**Your objective**: From the entries that follow, reproduce exactly and only the lines from the line with "Simulation summary" to the line with "C10H12P2O8S2 in P-1", endpoints included.

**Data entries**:

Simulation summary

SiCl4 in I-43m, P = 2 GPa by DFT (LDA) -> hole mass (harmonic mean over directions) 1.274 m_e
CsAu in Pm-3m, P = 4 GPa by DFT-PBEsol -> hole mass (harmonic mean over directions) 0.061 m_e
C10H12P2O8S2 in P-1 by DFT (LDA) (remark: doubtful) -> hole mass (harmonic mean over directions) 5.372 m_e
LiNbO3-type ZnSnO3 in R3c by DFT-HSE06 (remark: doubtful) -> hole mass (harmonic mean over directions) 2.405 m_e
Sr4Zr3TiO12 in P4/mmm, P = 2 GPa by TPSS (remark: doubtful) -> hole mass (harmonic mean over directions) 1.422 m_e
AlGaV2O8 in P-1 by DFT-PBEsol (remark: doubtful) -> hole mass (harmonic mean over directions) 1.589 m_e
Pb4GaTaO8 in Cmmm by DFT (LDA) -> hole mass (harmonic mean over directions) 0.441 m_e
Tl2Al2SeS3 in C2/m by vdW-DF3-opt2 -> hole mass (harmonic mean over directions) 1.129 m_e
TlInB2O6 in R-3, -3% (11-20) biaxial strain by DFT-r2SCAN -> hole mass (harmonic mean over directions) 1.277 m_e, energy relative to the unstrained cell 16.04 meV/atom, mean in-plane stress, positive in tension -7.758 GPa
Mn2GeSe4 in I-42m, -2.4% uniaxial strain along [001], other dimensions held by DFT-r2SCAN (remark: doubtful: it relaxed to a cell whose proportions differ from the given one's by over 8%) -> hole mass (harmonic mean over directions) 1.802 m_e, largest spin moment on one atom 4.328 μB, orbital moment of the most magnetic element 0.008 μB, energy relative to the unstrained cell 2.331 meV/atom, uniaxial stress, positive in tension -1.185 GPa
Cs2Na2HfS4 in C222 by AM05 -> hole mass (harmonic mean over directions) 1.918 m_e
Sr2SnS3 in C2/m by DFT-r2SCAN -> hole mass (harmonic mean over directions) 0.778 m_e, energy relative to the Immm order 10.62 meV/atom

* * *

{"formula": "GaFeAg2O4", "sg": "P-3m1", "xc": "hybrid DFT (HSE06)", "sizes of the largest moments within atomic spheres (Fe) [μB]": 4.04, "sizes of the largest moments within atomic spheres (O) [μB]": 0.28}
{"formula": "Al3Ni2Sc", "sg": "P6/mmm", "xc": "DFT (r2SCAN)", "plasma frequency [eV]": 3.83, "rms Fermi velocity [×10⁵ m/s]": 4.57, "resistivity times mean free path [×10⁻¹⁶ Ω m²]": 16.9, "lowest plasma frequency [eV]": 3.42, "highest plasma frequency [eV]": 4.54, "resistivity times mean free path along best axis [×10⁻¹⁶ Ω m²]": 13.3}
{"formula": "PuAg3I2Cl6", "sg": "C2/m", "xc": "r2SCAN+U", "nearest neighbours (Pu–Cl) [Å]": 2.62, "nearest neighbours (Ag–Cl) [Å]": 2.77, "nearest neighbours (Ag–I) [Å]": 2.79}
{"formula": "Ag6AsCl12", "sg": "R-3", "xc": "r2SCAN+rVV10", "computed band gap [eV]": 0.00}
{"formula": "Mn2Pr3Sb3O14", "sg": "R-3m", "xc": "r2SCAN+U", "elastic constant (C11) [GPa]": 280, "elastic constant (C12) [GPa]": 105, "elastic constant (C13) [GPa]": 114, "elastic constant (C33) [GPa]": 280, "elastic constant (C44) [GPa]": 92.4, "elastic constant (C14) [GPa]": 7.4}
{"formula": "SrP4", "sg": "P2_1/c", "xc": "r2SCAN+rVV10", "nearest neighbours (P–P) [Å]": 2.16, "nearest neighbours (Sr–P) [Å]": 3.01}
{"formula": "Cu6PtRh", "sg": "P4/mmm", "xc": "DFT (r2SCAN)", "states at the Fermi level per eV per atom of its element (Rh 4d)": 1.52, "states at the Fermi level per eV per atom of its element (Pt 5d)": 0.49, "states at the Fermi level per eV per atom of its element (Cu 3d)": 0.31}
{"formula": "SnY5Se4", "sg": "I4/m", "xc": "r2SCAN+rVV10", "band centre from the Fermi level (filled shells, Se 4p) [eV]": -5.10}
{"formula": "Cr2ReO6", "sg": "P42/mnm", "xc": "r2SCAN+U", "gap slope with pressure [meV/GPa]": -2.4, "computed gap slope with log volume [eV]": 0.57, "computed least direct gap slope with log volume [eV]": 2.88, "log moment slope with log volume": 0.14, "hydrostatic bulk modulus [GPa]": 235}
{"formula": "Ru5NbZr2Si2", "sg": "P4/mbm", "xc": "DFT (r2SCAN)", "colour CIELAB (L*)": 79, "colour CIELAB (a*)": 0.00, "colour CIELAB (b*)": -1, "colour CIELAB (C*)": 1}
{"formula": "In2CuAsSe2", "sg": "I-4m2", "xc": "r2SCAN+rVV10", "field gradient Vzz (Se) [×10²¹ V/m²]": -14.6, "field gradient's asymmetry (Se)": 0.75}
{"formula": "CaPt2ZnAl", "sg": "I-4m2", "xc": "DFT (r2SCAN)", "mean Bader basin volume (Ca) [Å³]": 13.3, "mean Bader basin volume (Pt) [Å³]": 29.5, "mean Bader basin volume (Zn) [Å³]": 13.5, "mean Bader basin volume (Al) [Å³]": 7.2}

* * *

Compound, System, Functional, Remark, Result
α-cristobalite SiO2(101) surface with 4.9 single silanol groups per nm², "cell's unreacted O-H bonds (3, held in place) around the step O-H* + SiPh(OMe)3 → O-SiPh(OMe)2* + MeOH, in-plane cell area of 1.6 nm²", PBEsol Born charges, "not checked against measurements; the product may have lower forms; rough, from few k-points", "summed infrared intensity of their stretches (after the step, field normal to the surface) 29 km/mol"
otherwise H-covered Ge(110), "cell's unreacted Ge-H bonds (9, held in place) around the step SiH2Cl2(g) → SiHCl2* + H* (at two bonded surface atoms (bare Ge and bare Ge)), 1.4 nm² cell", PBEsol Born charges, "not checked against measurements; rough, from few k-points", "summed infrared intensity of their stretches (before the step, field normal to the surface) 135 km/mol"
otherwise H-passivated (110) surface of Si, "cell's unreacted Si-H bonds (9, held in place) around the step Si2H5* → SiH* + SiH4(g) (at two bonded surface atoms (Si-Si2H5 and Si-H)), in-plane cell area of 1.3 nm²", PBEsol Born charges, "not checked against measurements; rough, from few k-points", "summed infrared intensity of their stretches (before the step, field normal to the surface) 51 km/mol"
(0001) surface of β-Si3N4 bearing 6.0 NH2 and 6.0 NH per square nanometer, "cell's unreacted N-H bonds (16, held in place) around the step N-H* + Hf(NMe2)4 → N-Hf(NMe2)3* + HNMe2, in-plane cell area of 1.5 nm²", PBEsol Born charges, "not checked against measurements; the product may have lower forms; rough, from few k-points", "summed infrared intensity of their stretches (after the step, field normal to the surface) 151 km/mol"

**Output of the task**:
Simulation summary

SiCl4 in I-43m, P = 2 GPa by DFT (LDA) -> hole mass (harmonic mean over directions) 1.274 m_e
CsAu in Pm-3m, P = 4 GPa by DFT-PBEsol -> hole mass (harmonic mean over directions) 0.061 m_e
C10H12P2O8S2 in P-1 by DFT (LDA) (remark: doubtful) -> hole mass (harmonic mean over directions) 5.372 m_e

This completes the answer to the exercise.